→ **Problem description**: Look below and pull out each line with the word "MACE".

Stored items:
'''

Computed values

According to SevenNet-l3i5 (machine-learned potential), YNi₂Rh₃ intermetallic [Cmmm, #65] has an elastic Debye temperature of 348.6 K.
At the PBEsol level, ZnCdNF [P3m1, #156] shows an elastic Debye temperature of 244.9 K.
According to PBEsol, CrAu₃ intermetallic [Pm3̄m, #221] has an elastic Debye temperature of 184.7 K.
At the PET-OMat-S (machine-learned potential) level, Ag3NbO4 [C2/c] (remark: doubtful: it relaxed to a cell whose proportions differ from the given one's by over 8%) shows an elastic Debye temperature of 183.4 K.
At the r²SCAN level, Li₆AsPO₈ [Pm, #6] shows an elastic Debye temperature of 596.9 K.
At the PBEsol level, TaMoC2 [P-6m2] shows an elastic Debye temperature of 606.4 K.
According to PET-OMat-S (machine-learned potential), CuAu-ordered Ga2SbAs [P-4m2] has an elastic Debye temperature of 278.1 K.
At the SevenNet-l3i5 (machine-learned potential) level, the cesium potassium bromide Cs₃KBr₄ [Im3̄m, #229] shows an elastic Debye temperature of 123.7 K.
According to PET-OMat-S (machine-learned potential), the aluminum gallium arsenide AlGa₅As₆ [Cm, #8] has an elastic Debye temperature of 326.9 K.
According to PBEsol, GaIn₃Sb₂P₂ [Cmm2, #35] (remark: doubtful) has an elastic Debye temperature of 246.7 K.
At the PBE level, the titanium tantalum silicide TiTa₂Si₆ [C222, #21] shows an elastic Debye temperature of 581.1 K.
At the MACE-MPA-0 (machine-learned potential) level, the zirconium hafnium nitride ZrHf₃N₄ [C2/m, #12] shows an elastic Debye temperature of 479.2 K.
At the PET-OMAD-S (machine-learned potential) level, PdAuPb₄ intermetallic [I422, #97] shows an elastic Debye temperature of 126.2 K.
At the PET-OMat-S (machine-learned potential) level, the calcium yttrium selenide CaY₂Se₄ [P2/m, #10] shows an elastic Debye temperature of 262.2 K.
According to PBEsol, the scandium aluminum indium oxide ScAl₂InO₆ [R3, #146] has an elastic Debye temperature of 683.1 K.
At the PET-OMAD-S+D3(BJ) (machine-learned potential) level, Sr₂SeS [P4/mmm, #123] shows an elastic Debye temperature of 295.2 K.
According to MACE-MPA-0 (machine-learned potential), Pb₂SnGeSe₄ [P4/mmm, #123] has an elastic Debye temperature of 198.8 K.
According to PBEsol, the tungsten molybdenum carbide WMoC [P3m1, #156] has an elastic Debye temperature of 503.1 K.
According to PET-OMat-S (machine-learned potential), In2Ga2P3As [Amm2] has an elastic Debye temperature of 316.1 K.
At the PET-OMAD-S+D3(BJ) (machine-learned potential) level, Ga2Al3P2As3 [Imm2] shows an elastic Debye temperature of 373.9 K.
At the PBEsol level, Si₃Ge₅ [P4̄3m, #215] shows an elastic Debye temperature of 423.5 K.
At the PBE level, ZrHf3O8 [C222] shows an elastic Debye temperature of 351.0 K.
At the PET-MAD-S 1.6 (machine-learned potential) level, SnSeS [Imma, #74] shows an elastic Debye temperature of 251.5 K.
At the MACE-MPA-0 (machine-learned potential) level, the scandium gallium aluminum nitride ScGa₂AlN₄ [P2/m, #10] shows an elastic Debye temperature of 656.1 K.
According to PBE, In₂PSb [Pmn2₁, #31] (remark: doubtful) has an elastic Debye temperature of 229.6 K.
At the PET-OMat-S (machine-learned potential) level, TiTa2VO8 [P2/m] shows an elastic Debye temperature of 501.0 K.
According to PET-OMat-S (machine-learned potential), Cd₄TeS₃ [Pm3̄m, #221] has an elastic Debye temperature of 256.7 K.
According to MACE-MPA-0 (machine-learned potential), La5YTa2O14 [C2/m] has an elastic Debye temperature of 416.1 K.
According to SevenNet-l3i5 (machine-learned potential), the indium gallium arsenide InGa₄As₅ [Imm2, #44] has an elastic Debye temperature of 267.7 K.
At the PET-OMat-S (machine-learned potential) level, Mn4SbAs3 [P-6m2] shows an elastic Debye temperature of 290.5 K.
According to r²SCAN, Mg₇Zn intermetallic [P6̄m2, #187] has an elastic Debye temperature of 381.0 K.
According to CHGNet 0.3.0 (machine-learned potential), L12 Au₃Pt [Pm3̄m, #221] has an elastic Debye temperature of 99.74 K.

'''

→ **Completed task**:
At the MACE-MPA-0 (machine-learned potential) level, the zirconium hafnium nitride ZrHf₃N₄ [C2/m, #12] shows an elastic Debye temperature of 479.2 K.
According to MACE-MPA-0 (machine-learned potential), Pb₂SnGeSe₄ [P4/mmm, #123] has an elastic Debye temperature of 198.8 K.
At the MACE-MPA-0 (machine-learned potential) level, the scandium gallium aluminum nitride ScGa₂AlN₄ [P2/m, #10] shows an elastic Debye temperature of 656.1 K.
According to MACE-MPA-0 (machine-learned potential), La5YTa2O14 [C2/m] has an elastic Debye temperature of 416.1 K.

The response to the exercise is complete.